* [EXERCISE PROMPT]: Find the line that contains "F1-1, one ordering". Repeat that line and all lines following it, exactly, through the end of the listing below.

== DATA RECORDS

# Simulated properties of CrGaS3O12, polymorph F1 (part 2 of 2)

The nominal charges in CrGaS3O12 are Cr +3, Ga +3, S +6 and O -2. A structure search gave the polymorphs and their orderings their names. “The learned potential” is the interatomic potential of that search. PET-MAD and PET-OMat are open learned potentials, and are named wherever they're used. These logs supplement a report on the compound, whose other calculations supply the inputs that aren't derived here.

F1-1, one ordering of polymorph F1, as relaxed in r²SCAN+rVV10 with no U, in fractional coordinates:
R-3; a 8.052, b 8.052, c 21.947, α 90.0, β 90.0, γ 120.0
Cr 6c 0.333 0.667 0.015
Ga 6c 0.667 0.333 0.190
S 18f 0.375 0.331 0.083
O 18f 0.199 0.991 0.192
O 18f 0.243 0.806 0.267
O 18f 0.791 0.958 0.089
O 18f 0.757 0.195 0.036
Cr has 6 O at 1.95–1.98 Å; Ga has 6 O at 1.95 Å; S has 4 O at 1.47–1.48 Å.
By those neighbours, no two Cr share an anion; no two Ga share an anion; no two S share an anion. All the bonds between cations and anions together form a three-dimensional network.

A calculation below may use another cell or other axes, or relax the structure again.

## Surface energies, cleavage and equilibrium shape of CrGaS₃O₁₂, polymorph F1

### Set-up

The slabs are cut from F1-1, the ordering of polymorph F1 that stands for the most weight at 300 K, 51%. Some spins start up and the others down, as in the lowest order that fits the crystal's cell. No other order or filling of the orbitals was tried in the slabs. U is 2.3 eV on Cr, as calculated for this crystal. The crystal's cell and atoms were relaxed without U, and are kept. Miller indices refer to the conventional R-3 cell with a = 8.052, b = 8.052 and c = 21.947 Å, α = 90.0°, β = 90.0° and γ = 120.0°, and have three indices.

====

* [OUTPUT FOR THIS EXERCISE]:
F1-1, one ordering of polymorph F1, as relaxed in r²SCAN+rVV10 with no U, in fractional coordinates:
R-3; a 8.052, b 8.052, c 21.947, α 90.0, β 90.0, γ 120.0
Cr 6c 0.333 0.667 0.015
Ga 6c 0.667 0.333 0.190
S 18f 0.375 0.331 0.083
O 18f 0.199 0.991 0.192
O 18f 0.243 0.806 0.267
O 18f 0.791 0.958 0.089
O 18f 0.757 0.195 0.036
Cr has 6 O at 1.95–1.98 Å; Ga has 6 O at 1.95 Å; S has 4 O at 1.47–1.48 Å.
By those neighbours, no two Cr share an anion; no two Ga share an anion; no two S share an anion. All the bonds between cations and anions together form a three-dimensional network.

A calculation below may use another cell or other axes, or relax the structure again.

## Surface energies, cleavage and equilibrium shape of CrGaS₃O₁₂, polymorph F1

### Set-up

The slabs are cut from F1-1, the ordering of polymorph F1 that stands for the most weight at 300 K, 51%. Some spins start up and the others down, as in the lowest order that fits the crystal's cell. No other order or filling of the orbitals was tried in the slabs. U is 2.3 eV on Cr, as calculated for this crystal. The crystal's cell and atoms were relaxed without U, and are kept. Miller indices refer to the conventional R-3 cell with a = 8.052, b = 8.052 and c = 21.947 Å, α = 90.0°, β = 90.0° and γ = 120.0°, and have three indices.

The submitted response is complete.